Which lines in the records below contain the word "group"? Report each of them.
─── Input
Computed values

Formula & Symmetry & Case & Functional & Hole effective mass mh* harmonically averaged over directions [m_0] & Energy relative to the unstrained structure [meV atom⁻¹] & ⟨σ∥⟩ (tension positive) [GPa] \\
\hline
GeSi2N4 & P21/m & +3% biaxial strain parallel to (001), zero out-of-plane strain & GFN1-xTB (tight binding) & 2.125 & 24.64 & 10.45 \\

First-principles data

* Zn3Si (space group No. 25): DFT (r2SCAN) calculated electronic band gap 0.00 eV
* SrAl2Se4 (space group No. 125): AM05 calculated electronic band gap 2.74 eV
──────
_Your solution_.
* Zn3Si (space group No. 25): DFT (r2SCAN) calculated electronic band gap 0.00 eV
* SrAl2Se4 (space group No. 125): AM05 calculated electronic band gap 2.74 eV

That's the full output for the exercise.